→ WHAT TO DO
Your task is to reproduce, exactly and only, the lines running from the line containing "sodium scandium arsenide" to the end of the data below, both included.
[DATA FOR PROCESSING Boundary: Start]
Within ML-HSE06 + SOC, the Al0.875Ga0.125As0.1875Sb0.8125/InAsP (18.75% P) heterojunction on In0.25Al0.75Sb(001) (remark: this method failed a lab check) is found to have a conduction-band edge of InAs0.8125P0.1875 above that of Al0.875Ga0.125As0.1875Sb0.8125 of -1.17 eV.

# Estimates from a network trained on simulations for known or invented materials (not calculations)

ScSnO2N in P63cm by ML-r²SCAN → stiffness coefficient c13 119 GPa
gallium niobium oxide (Ga4NbO8) in C2/m by ML-r²SCAN → stiffness coefficient c13 118 GPa
LaRhF7 in P21/c by ML-r²SCAN → stiffness coefficient c13 32 GPa
titanium vanadium iridium germanide (TiV2IrGe4) in R-3c by ML-r²SCAN → stiffness coefficient c13 85 GPa
Mg-Ni-Ag-Sn compound Mg15Ni3Ag6Sn14 in I4/m by ML-r2SCAN+rVV10 → stiffness coefficient c13 47 GPa
Y-Zr-Pd-Al compound Y2ZrPd3Al3 in Amm2 by ML-r²SCAN → stiffness coefficient c13 101 GPa
scandium aluminum germanide (ScAlGe2) in P4/mmm by ML-r²SCAN → stiffness coefficient c13 64 GPa
Pd-Ir compound Pd4Ir5 in I4/mmm by ML-r²SCAN → stiffness coefficient c13 216 GPa
WSn in P6/mmm by ML-r²SCAN → stiffness coefficient c13 86 GPa
La3CrFe2Si2N4 in P1 by ML-r²SCAN → stiffness coefficient c13 71 GPa
Cr6CNi3N2 in C2/m by ML-r²SCAN → stiffness coefficient c13 89 GPa
magnesium cobalt neptunium oxide (MgCo2Np2O12) in P1 by ML-r2SCAN+U → stiffness coefficient c13 42 GPa
Ba3Mg2Zn2AgF16 in P21/c by ML-r²SCAN → stiffness coefficient c13 47 GPa
sodium scandium arsenide (Na5Sc5As4) in P4/mmm by ML-r²SCAN → stiffness coefficient c13 13 GPa
tantalum indium carbide (Ta3InC2) in P-6m2 by ML-r²SCAN → stiffness coefficient c13 143 GPa
Ba2MnTe2F2 in P-4m2 by ML-r²SCAN → stiffness coefficient c13 33 GPa
Ba2Sb2PdAu in P-6m2 by ML-r2SCAN+rVV10 → stiffness coefficient c13 28 GPa
Sr20Mg8Zn3Pt in Pmmm by ML-r²SCAN → stiffness coefficient c13 13 GPa
cobalt palladium germanide (CoPdGe4) in R-3m by ML-r²SCAN → stiffness coefficient c13 98 GPa
Ta4MnNi in I422 by ML-r²SCAN → stiffness coefficient c13 140 GPa
Ca-Ni-Al compound Ca2NiAl8 in P4/mmm by ML-r²SCAN → stiffness coefficient c13 34 GPa
Rb2Mn(SO4)F3 in P21/c by ML-r2SCAN+U → stiffness coefficient c13 19 GPa
barium plutonium selenide (Ba7PuSe5) in Cmcm by ML-r2SCAN+rVV10 → stiffness coefficient c13 19 GPa
Sm8O5(BO4)(BO3)3 in C2/m by ML-r²SCAN → stiffness coefficient c13 98 GPa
[DATA FOR PROCESSING Boundary: End]
→ SOLUTION TO THE EXERCISE
sodium scandium arsenide (Na5Sc5As4) in P4/mmm by ML-r²SCAN → stiffness coefficient c13 13 GPa
tantalum indium carbide (Ta3InC2) in P-6m2 by ML-r²SCAN → stiffness coefficient c13 143 GPa
Ba2MnTe2F2 in P-4m2 by ML-r²SCAN → stiffness coefficient c13 33 GPa
Ba2Sb2PdAu in P-6m2 by ML-r2SCAN+rVV10 → stiffness coefficient c13 28 GPa
Sr20Mg8Zn3Pt in Pmmm by ML-r²SCAN → stiffness coefficient c13 13 GPa
cobalt palladium germanide (CoPdGe4) in R-3m by ML-r²SCAN → stiffness coefficient c13 98 GPa
Ta4MnNi in I422 by ML-r²SCAN → stiffness coefficient c13 140 GPa
Ca-Ni-Al compound Ca2NiAl8 in P4/mmm by ML-r²SCAN → stiffness coefficient c13 34 GPa
Rb2Mn(SO4)F3 in P21/c by ML-r2SCAN+U → stiffness coefficient c13 19 GPa
barium plutonium selenide (Ba7PuSe5) in Cmcm by ML-r2SCAN+rVV10 → stiffness coefficient c13 19 GPa
Sm8O5(BO4)(BO3)3 in C2/m by ML-r²SCAN → stiffness coefficient c13 98 GPa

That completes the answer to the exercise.